• [Work required]:
The required output is the whole listing below, unchanged.

─── Data under study

Na7Hg4I14Br (space group Pm)
functional: ML-r²SCAN+rVV10
predicted slope of the minimum direct gap vs. ln(V/V_0): 0.78 eV

CdF₅Ti (space group C2/c)
functional: ML-r²SCAN+U
predicted slope of the minimum direct gap vs. ln(V/V_0): 0.08 eV

O₁₂W₂Y₅ (space group C2/m)
functional: ML-r²SCAN+U
predicted slope of the minimum direct gap vs. ln(V/V_0): 0.38 eV

AcMgO₄Y (space group P2₁)
functional: ML-DFT (r2SCAN)
predicted slope of the minimum direct gap vs. ln(V/V_0): -1.04 eV

CaSnTe₂ (space group P4/nmm)
functional: ML-r²SCAN+rVV10
predicted slope of the minimum direct gap vs. ln(V/V_0): 2.11 eV

As₄Ga₂Sr₃ (space group C2/c)
functional: ML-r²SCAN+rVV10
predicted slope of the minimum direct gap vs. ln(V/V_0): 0.04 eV

F₇H₄Li₂Mg₂P (space group Pnma)
functional: ML-DFT (r2SCAN)
predicted slope of the minimum direct gap vs. ln(V/V_0): -4.48 eV

Ca₁₂P₂S₃Se₆Te₁₀ (space group I222)
functional: ML-r²SCAN+rVV10
predicted slope of the minimum direct gap vs. ln(V/V_0): 1.94 eV

Bi₂Br₇Tl (space group P-1)
functional: ML-r²SCAN+rVV10
predicted slope of the minimum direct gap vs. ln(V/V_0): 1.17 eV

O₁₂PRu₃Sr₄ (space group C2/m)
functional: ML-DFT (r2SCAN)
predicted slope of the minimum direct gap vs. ln(V/V_0): 0.27 eV

In₂MnSe₆Zr₂ (space group C2/m)
functional: ML-r²SCAN+rVV10
predicted slope of the minimum direct gap vs. ln(V/V_0): 4.91 eV

O₂₁Sn₈ (space group P-1)
functional: ML-r²SCAN+U
predicted slope of the minimum direct gap vs. ln(V/V_0): -4.05 eV

CdO₃Si (space group I4₁/a)
functional: ML-DFT (r2SCAN)
predicted slope of the minimum direct gap vs. ln(V/V_0): -4.90 eV

AlZrMoO6 (space group P42nm)
functional: ML-r²SCAN+U
predicted slope of the minimum direct gap vs. ln(V/V_0): -0.23 eV

ZrGeF6 (space group Fm-3m)
functional: ML-DFT (r2SCAN)
predicted slope of the minimum direct gap vs. ln(V/V_0): 7.10 eV

AgAl₂O₆V (space group C2/c)
functional: ML-DFT (r2SCAN)
predicted slope of the minimum direct gap vs. ln(V/V_0): 1.42 eV

C3Na5NO3 (space group P21/c)
functional: ML-r²SCAN+rVV10
predicted slope of the minimum direct gap vs. ln(V/V_0): -1.12 eV

Cs₃H₃Mo₄O₁₆Zn (space group P-1)
functional: ML-DFT (r2SCAN)
predicted slope of the minimum direct gap vs. ln(V/V_0): 0.70 eV

CoLiO₄Pd (space group P3m1)
functional: ML-r²SCAN+U
predicted slope of the minimum direct gap vs. ln(V/V_0): -0.28 eV

Y3NO6 (space group Cmc21)
functional: ML-r²SCAN+rVV10
predicted slope of the minimum direct gap vs. ln(V/V_0): 2.81 eV

Na₁₀O₁₂TaTl₃ (space group Cmmm)
functional: ML-DFT (r2SCAN)
predicted slope of the minimum direct gap vs. ln(V/V_0): -2.35 eV

F₇Na₃Pb (space group Cm)
functional: ML-DFT (r2SCAN)
predicted slope of the minimum direct gap vs. ln(V/V_0): -0.98 eV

──────

• [Answer to this exercise]:
Na7Hg4I14Br (space group Pm)
functional: ML-r²SCAN+rVV10
predicted slope of the minimum direct gap vs. ln(V/V_0): 0.78 eV

CdF₅Ti (space group C2/c)
functional: ML-r²SCAN+U
predicted slope of the minimum direct gap vs. ln(V/V_0): 0.08 eV

O₁₂W₂Y₅ (space group C2/m)
functional: ML-r²SCAN+U
predicted slope of the minimum direct gap vs. ln(V/V_0): 0.38 eV

AcMgO₄Y (space group P2₁)
functional: ML-DFT (r2SCAN)
predicted slope of the minimum direct gap vs. ln(V/V_0): -1.04 eV

CaSnTe₂ (space group P4/nmm)
functional: ML-r²SCAN+rVV10
predicted slope of the minimum direct gap vs. ln(V/V_0): 2.11 eV

As₄Ga₂Sr₃ (space group C2/c)
functional: ML-r²SCAN+rVV10
predicted slope of the minimum direct gap vs. ln(V/V_0): 0.04 eV

F₇H₄Li₂Mg₂P (space group Pnma)
functional: ML-DFT (r2SCAN)
predicted slope of the minimum direct gap vs. ln(V/V_0): -4.48 eV

Ca₁₂P₂S₃Se₆Te₁₀ (space group I222)
functional: ML-r²SCAN+rVV10
predicted slope of the minimum direct gap vs. ln(V/V_0): 1.94 eV

Bi₂Br₇Tl (space group P-1)
functional: ML-r²SCAN+rVV10
predicted slope of the minimum direct gap vs. ln(V/V_0): 1.17 eV

O₁₂PRu₃Sr₄ (space group C2/m)
functional: ML-DFT (r2SCAN)
predicted slope of the minimum direct gap vs. ln(V/V_0): 0.27 eV

In₂MnSe₆Zr₂ (space group C2/m)
functional: ML-r²SCAN+rVV10
predicted slope of the minimum direct gap vs. ln(V/V_0): 4.91 eV

O₂₁Sn₈ (space group P-1)
functional: ML-r²SCAN+U
predicted slope of the minimum direct gap vs. ln(V/V_0): -4.05 eV

CdO₃Si (space group I4₁/a)
functional: ML-DFT (r2SCAN)
predicted slope of the minimum direct gap vs. ln(V/V_0): -4.90 eV

AlZrMoO6 (space group P42nm)
functional: ML-r²SCAN+U
predicted slope of the minimum direct gap vs. ln(V/V_0): -0.23 eV

ZrGeF6 (space group Fm-3m)
functional: ML-DFT (r2SCAN)
predicted slope of the minimum direct gap vs. ln(V/V_0): 7.10 eV

AgAl₂O₆V (space group C2/c)
functional: ML-DFT (r2SCAN)
predicted slope of the minimum direct gap vs. ln(V/V_0): 1.42 eV

C3Na5NO3 (space group P21/c)
functional: ML-r²SCAN+rVV10
predicted slope of the minimum direct gap vs. ln(V/V_0): -1.12 eV

Cs₃H₃Mo₄O₁₆Zn (space group P-1)
functional: ML-DFT (r2SCAN)
predicted slope of the minimum direct gap vs. ln(V/V_0): 0.70 eV

CoLiO₄Pd (space group P3m1)
functional: ML-r²SCAN+U
predicted slope of the minimum direct gap vs. ln(V/V_0): -0.28 eV

Y3NO6 (space group Cmc21)
functional: ML-r²SCAN+rVV10
predicted slope of the minimum direct gap vs. ln(V/V_0): 2.81 eV

Na₁₀O₁₂TaTl₃ (space group Cmmm)
functional: ML-DFT (r2SCAN)
predicted slope of the minimum direct gap vs. ln(V/V_0): -2.35 eV

F₇Na₃Pb (space group Cm)
functional: ML-DFT (r2SCAN)
predicted slope of the minimum direct gap vs. ln(V/V_0): -0.98 eV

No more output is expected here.